(The task): Counting only lines below that hold "rhombohedral", give the total alone.

(Records provided):
________________

First-principles data

Ru2FeNiSi8 (space group R3m, #160) was studied in SevenNet-l3i5 (machine-learned potential), where its bulk modulus B0 equals 149 GPa.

tetragonal Pd7Al (space group I4/mmm, no. 139) was studied in PET-OMAD-S (machine-learned potential), where its bulk modulus equals 187 GPa.
HfTiCo2Ge4 (space group P4mm) was studied in MACE-MPA-0 (machine-learned potential), where its bulk modulus equals 129 GPa.
Within PBEsol, cubic VAu3 (space group Pm-3m, no. 221) (keeping the VPt3 lattice) is found to have a bulk modulus of 319 GPa.
Within HSE06, cubic CsTaCl6 (space group F-43m, no. 216) is found to have a bulk modulus of 4 GPa.
Within PET-OMat-S+D3(BJ) (machine-learned potential), rhombohedral Bi2S2Se (space group R-3m, no. 166) is found to have a bulk modulus of 38 GPa.
tetragonal Nb4Ga4BiSb3 (space group I4mm, no. 107) was studied in PET-OMat-S (machine-learned potential), where its bulk modulus equals 110 GPa.
Within rev-vdW-DF2, trigonal TlInBiH (space group P3m1, no. 156) is found to have a bulk modulus of 25 GPa.
Within MACE-MPA-0 (machine-learned potential), cubic TiCo4Pt (space group F-43m, no. 216) is found to have a bulk modulus of 205 GPa.
Within HSE06, hexagonal LiAl2B6 (space group P6/mmm, no. 191) is found to have a bulk modulus of 184 GPa.
Within MACE-MPA-0 (machine-learned potential), rhombohedral TiBi2AlO6 (space group R3, no. 146) is found to have a bulk modulus of 114 GPa.
Within PBEsol, tetragonal NbMoCo6 (space group P4/mmm, no. 123) is found to have a bulk modulus of 254 GPa.
Within PBEsol, orthorhombic Co4PdFe (space group Pmm2, no. 25) is found to have a bulk modulus of 220 GPa.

DFT results

r2SCAN+rVV10 gives MgIn4GeSe8 (R3m) a partial DOS of In 5s states at E$_F$ per eV and In atom of 0.008, a partial DOS of In 5p states at E$_F$ per eV and In atom of 0.007, a partial DOS of Ge 4s states at E$_F$ per eV and Ge atom of 0.26, a partial DOS of Ge 4p states at E$_F$ per eV and Ge atom of 0.006 and a partial DOS of Se 4p states at E$_F$ per eV and Se atom of 0.088.
r²SCAN gives hexagonal Ga$_3$In$_3$ZnGe$_2$ (P$\bar{6}$2m, #189) a Ge 4p electron count per atom (filled states) of 2.7 and a DOS-weighted average of E − E$_F$ over occupied Ge 4p states of -3.44 eV.
r²SCAN gives Cs2YPuO6 (Fm-3m) an energy offset ΔE to the next same-spin valence band of 0.00 eV.
r²SCAN gives tetragonal AlPt$_5$Ge (P4/mmm, #123) a Pt 5d electron count per atom (filled states) of 9.0, a DOS-weighted average of E − E$_F$ over occupied Pt 5d states of -3.33 eV, an Al 3p electron count per atom (filled states) of 2.1, a DOS-weighted average of E − E$_F$ over occupied Al 3p states of -4.82 eV, a Ge 4s electron count per atom (filled states) of 1.4 and a DOS-weighted average of E − E$_F$ over occupied Ge 4s states of -9.79 eV.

| formula | space group | system | method | remark | result |
|---|---|---|---|---|---|
| cubic Cu | Fm-3m | free-standing (110) slab, 0.76 nm thick,, 6 atomic layers thick, top surface covered by an ordered nitrogen overlayer at 5.5 atoms nm⁻², T = 300 K, current ∥ [001] | DFT-r2SCAN | not checked against measurements; the adsorbed layer is unstable against desorbing as molecules | ballistic Landauer conductance per width 4.84 G₀/nm; ballistic Landauer conductance per cross-sectional area G/A 0.494 ×10¹⁵ S/m²; Sharvin conductance per unit area relative to the bulk value 0.446; fraction of bulk conductivity at the same constant scattering time 0.321; ballistic conductance normalized to the clean-film value in the same crystallographic direction 0.470 |
| Au | Fm-3m | free-standing 1.19 nm thick (111) film, 5 atomic layers, 300 K, current along [1-21] | PBEsol + non-self-consistent spin-orbit coupling on rescaled r²SCAN geometries | not checked against measurements | ballistic electrical conductance per unit width with a rigid -0.2 eV shift of the Fermi level 12.9 G₀/nm; ballistic electrical conductance per unit width with a rigid -0.1 eV shift of the Fermi level 13.1 G₀/nm; ballistic electrical conductance per unit width with a rigid +0.1 eV shift of the Fermi level 13.5 G₀/nm; ballistic electrical conductance per unit width with a rigid +0.2 eV shift of the Fermi level 13.6 G₀/nm |
| cubic TiN | Fm-3m | free-standing (100) slab, 1.06 nm thick,, conduction along [011] at 300 K, 5 atomic planes thick | PBEsol on rescaled r²SCAN geometries | not checked against measurements | ballistic electrical conductance per unit width with a rigid -0.2 eV shift of the Fermi level 16.4 G₀/nm; ballistic electrical conductance per unit width with a rigid -0.1 eV shift of the Fermi level 17.0 G₀/nm; ballistic electrical conductance per unit width with a rigid +0.1 eV shift of the Fermi level 17.4 G₀/nm; ballistic electrical conductance per unit width with a rigid +0.2 eV shift of the Fermi level 17.4 G₀/nm |
| Ta | Im-3m | free-standing 1.16 nm thick (100) film, 7 atomic layers, 300 K, current along [001] | RPBE on rescaled r²SCAN geometries | not checked against measurements | ballistic electrical conductance per unit width with a rigid -0.2 eV shift of the Fermi level 18.1 G₀/nm; ballistic electrical conductance per unit width with a rigid -0.1 eV shift of the Fermi level 16.8 G₀/nm; ballistic electrical conductance per unit width with a rigid +0.1 eV shift of the Fermi level 13.4 G₀/nm; ballistic electrical conductance per unit width with a rigid +0.2 eV shift of the Fermi level 12.0 G₀/nm |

________________

(Your solution): 2